Check each line of the entries below for the word "GeH₃", then report how many have it, with no other words.
(Working data Opens)
Computed values

MoPt8 (I4/mmm) was studied in HSE06, where its computed band gap equals 0.00 eV.
Within HSE03, AlIrHfCa (F-43m) is found to have a computed band gap of 1.48 eV.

When the process HF + Ge(OH)(GeH₃)₂(SiH₃) → GeF(OH)(GeH₃)₂ + SiH₄ in the aqueous phase (1 mol dm⁻³ in pure water, undissociated forms, no explicit solvent) is calculated with ωB97M-V/SMD//B3LYP-D4 (remark: checked against only a few measurements; the continuum hydrates HF too weakly), the Gibbs energy of reaction at 25 °C is -62.9 kJ/mol and the electronic energy of reaction is -54.0 kJ/mol.

When the process SiF₃(OSiH₃) + NH₂OH → SiF₃(ONH₂) + SiH₃(OH) in the aqueous phase (1 mol dm⁻³ in pure water, undissociated forms, no explicit solvent) is calculated with DLPNO-CCSD(T)/CBS//B3LYP-D4 plus ωB97M-V/SMD solvation (remark: checked against only a few measurements), the Gibbs energy of reaction at 25 °C is 20.9 kJ/mol.

When the aqueous reaction Si(OH)2(CH3)(OSi(OH)3) + H3PO4 → Si(OH)2(CH3)(OP(O)(OH)2) + Si(OH)4 (undissociated molecules at 1 mol/L in pure water, no explicit solvent) is calculated with LC-ωPBE-D3(BJ)/SMD//B3LYP-D4 (remark: checked against only a few measurements), the Gibbs energy of reaction at 25 °C is 4.0 kJ/mol.

We ran ωB97M-V/SMD//B3LYP-D4 on the aqueous reaction NH3 + Ge(OH)2(SiH3)2 → Ge(OH)2(NH2)(SiH3) + SiH4 (undissociated molecules at 1 mol/L in pure water, no explicit solvent) (remark: checked against only a few measurements) and found that its Gibbs energy of reaction at 25 °C is -13.7 kJ/mol and its electronic energy of reaction is -6.6 kJ/mol.

We ran PBE0-D3(BJ)/SMD//B3LYP-D4 on the process CH₃C(O)OOH + GeHF(GeH₃)₂ → CH₃COOH + GeF(OH)(GeH₃)₂ in the aqueous phase (1 mol dm⁻³ in pure water, undissociated forms, no explicit solvent) (remark: checked against only a few measurements) and found that its Gibbs energy of reaction at 25 °C is -371.6 kJ/mol.

When the aqueous reaction H3PO4 + H6O9Si3 (SMILES O[Si]1(O)O[Si](O)(O)O[Si](O)(O)O1) → Si(OH)2(OP(O)(OH)2)(OSi(OH)2(OSi(OH)3)) (1 mol dm⁻³ in pure water, undissociated forms, no explicit solvent) is calculated with PBE0-D3(BJ)/SMD//B3LYP-D4 (remark: checked against only a few measurements), the Gibbs energy of reaction at 25 °C is -1.2 kJ/mol.

We ran ωB97M-V/C-PCM//B3LYP-D4 on the process CH₃C(O)OOH + Si(OH)₃(SiH₂OH) → CH₃COOH + Si(OH)₃(OSiH₂OH) in the aqueous phase (1 mol dm⁻³ in pure water, undissociated forms, no explicit solvent) (remark: checked against only a few measurements) and found that its Gibbs energy of reaction at 25 °C is -586.2 kJ/mol.

When the process CH₃C(O)OOH + SiH(SiH₃)₂(OSiH₃) → CH₃COOH + Si(OH)(SiH₃)₂(OSiH₃) in the aqueous phase (1 mol dm⁻³ in pure water, undissociated forms, no explicit solvent) is calculated with r2SCAN-D4/SMD//B3LYP-D4 (remark: checked against only a few measurements), the Gibbs energy of reaction at 25 °C is -420.6 kJ/mol.

When the aqueous reaction H2O2 + H16OSi10 (SMILES O[SiH]1[SiH]2[SiH2][SiH]3[SiH2][SiH]([SiH2]2)[SiH2][SiH]1[SiH2]3) → H2O + H16O2Si10 (SMILES O[Si]1(O)[SiH]2[SiH2][SiH]3[SiH2][SiH]([SiH2]2)[SiH2][SiH]1[SiH2]3) (1 mol dm⁻³ in pure water, undissociated forms, no explicit solvent) is calculated with r2SCAN-D4/SMD//B3LYP-D4 (remark: checked against only a few measurements), the Gibbs energy of reaction at 25 °C is -428.2 kJ/mol.

We ran PBE0-D3(BJ)/SMD//B3LYP-D4 on the reaction of Sn(OH)₂(CH₃)(OSn(OH)₂(CH₃)) with H₂O₂ in water to yield Sn(OH)₃(CH₃) and Sn(OH)₂(CH₃)(OOH) (1 mol dm⁻³ in pure water, undissociated forms, no explicit solvent) (remark: checked against only a few measurements) and found that its Gibbs energy of reaction at 25 °C is 0.1 kJ/mol.

When the aqueous reaction HF + H6O10Si6 (SMILES O[Si]12O[SiH]3O[SiH]4O[SiH](O3)O[SiH](O[SiH](O4)O1)O2) → H7FO10Si6 (SMILES O[SiH]1O[SiH]2O[SiH](O1)O[SiH]1O[SiH](O2)O[Si](O)(F)O1) (1 mol dm⁻³ in pure water, undissociated forms, no explicit solvent) is calculated with ωB97M-V/SMD//B3LYP-D4 (remark: checked against only a few measurements; the continuum hydrates HF too weakly), the Gibbs energy of reaction at 25 °C is -13.9 kJ/mol and the electronic energy of reaction is -51.8 kJ/mol.

When the aqueous process that converts NH₂OH + Ga(OH)₂(OGa(OH)₂(H₂O))(H₂O) to Ga(OH)₂(ONH₂)(H₂O) + Ga(OH)₃(H₂O) (1 mol dm⁻³ in pure water, undissociated forms, no explicit solvent) is calculated with PBE0-D3(BJ)/SMD//B3LYP-D4 (remark: checked against only a few measurements), the Gibbs energy of reaction at 25 °C is 16.6 kJ/mol.

We ran r2SCAN-D4/SMD//B3LYP-D4 on the process CH₃C(O)OOH + SiH(OH)(SiH₃)(SnH₃) → CH₃COOH + Si(OH)₂(SiH₃)(SnH₃) in the aqueous phase (1 mol dm⁻³ in pure water, undissociated forms, no explicit solvent) (remark: checked against only a few measurements) and found that its Gibbs energy of reaction at 25 °C is -420.4 kJ/mol.

We ran ωB97M-V/C-PCM//B3LYP-D4 on the process SiF(CH₃)₂(OSiH₃) + H₂O → SiF(OH)(CH₃)₂ + SiH₃(OH) in the aqueous phase (1 mol dm⁻³ in pure water, undissociated forms, no explicit solvent) (remark: checked against only a few measurements) and found that its Gibbs energy of reaction at 25 °C is 5.5 kJ/mol.

When the reaction of Si(OH)₃(OAl(OH)₂(H₂O)) with HF in water to yield SiF(OH)₃ and Al(OH)₃(H₂O) (1 mol dm⁻³ in pure water, undissociated forms, no explicit solvent) is calculated with LC-ωPBE-D3(BJ)/SMD//B3LYP-D4 (remark: checked against only a few measurements; the continuum hydrates HF too weakly), the Gibbs energy of reaction at 25 °C is -15.2 kJ/mol.

When the reaction Si(NH₂)₃(NHSi(NH₂)₃) + H₂O → Si(NH₂)₄ + Si(OH)(NH₂)₃ in aqueous solution (1 mol dm⁻³ in pure water, undissociated forms, no explicit solvent) is calculated with DLPNO-CCSD(T)/CBS//B3LYP-D4 plus ωB97M-V/SMD solvation (remark: checked against only a few measurements), the Gibbs energy of reaction at 25 °C is -43.1 kJ/mol.

We ran LC-ωPBE-D3(BJ)/SMD//B3LYP-D4 on the reaction of Si(OH)₃(N(SiH₃)₂) with H₂O in water to yield Si(OH)₄ and SiH₃(NHSiH₃) (1 mol dm⁻³ in pure water, undissociated forms, no explicit solvent) (remark: checked against only a few measurements) and found that its Gibbs energy of reaction at 25 °C is -34.2 kJ/mol.

When the aqueous reaction HF + SiF(OH)2(NHSiH3) → SiH3(NH2) + SiF2(OH)2 (undissociated molecules at 1 mol/L in pure water, no explicit solvent) is calculated with LC-ωPBE-D3(BJ)/SMD//B3LYP-D4 (remark: checked against only a few measurements; the continuum hydrates HF too weakly), the Gibbs energy of reaction at 25 °C is -59.4 kJ/mol.

We ran ωB97M-V/C-PCM//B3LYP-D4 on the aqueous reaction between H₂O₂ and the [B(OH)₄]⁻ anion yielding H₂O and [B(OH)₃(OOH)]⁻ (1 mol dm⁻³ in pure water, undissociated forms, no explicit solvent) (remark: checked against only a few measurements) and found that its Gibbs energy of reaction at 25 °C is -16.3 kJ/mol.

When the aqueous process that converts HF + Sc(OH)₂(OSc(OH)₂(H₂O))(H₂O) to ScF(OH)₂(H₂O) + Sc(OH)₃(H₂O) (1 mol dm⁻³ in pure water, undissociated forms, no explicit solvent) is calculated with LC-ωPBE-D3(BJ)/SMD//B3LYP-D4 (remark: checked against only a few measurements; the continuum hydrates HF too weakly), the Gibbs energy of reaction at 25 °C is -29.9 kJ/mol.

We ran PBE0-D3(BJ)/SMD//B3LYP-D4 on the aqueous reaction C2H10O3Si3 (SMILES C[Si]1(C)O[SiH2]O[SiH2]O1) + HF → SiF(CH3)2(OSiH2OSiH2OH) (1 mol dm⁻³ in pure water, undissociated forms, no explicit solvent) (remark: checked against only a few measurements; the continuum hydrates HF too weakly) and found that its Gibbs energy of reaction at 25 °C is -23.0 kJ/mol.

When the aqueous reaction HF + SiF3(SnH3) → SiF4 + SnH4 (undissociated molecules at 1 mol/L in pure water, no explicit solvent) is calculated with ωB97M-V/SMD//B3LYP-D4 (remark: checked against only a few measurements; the continuum hydrates HF too weakly), the Gibbs energy of reaction at 25 °C is -107.1 kJ/mol and the electronic energy of reaction is -98.9 kJ/mol.

We ran ωB97M-V/C-PCM//B3LYP-D4 on the process CH₃C(O)OOH + SiH(SiH₃)(OSiH₃)₂ → CH₃COOH + Si(OH)(SiH₃)(OSiH₃)₂ in the aqueous phase (1 mol dm⁻³ in pure water, undissociated forms, no explicit solvent) (remark: checked against only a few measurements) and found that its Gibbs energy of reaction at 25 °C is -447.9 kJ/mol.

When the reaction of H₃PO₄ with Si(OH)₃(OP(O)(OH)₂) in aqueous solution to form P(O)(OH)₂(OP(O)(OH)₂) and Si(OH)₄ (1 mol dm⁻³ in pure water, undissociated forms, no explicit solvent) is calculated with r2SCAN-D4/SMD//B3LYP-D4 (remark: checked against only a few measurements), the Gibbs energy of reaction at 25 °C is 18.6 kJ/mol.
(Working data Closes)
• _Task output_: 2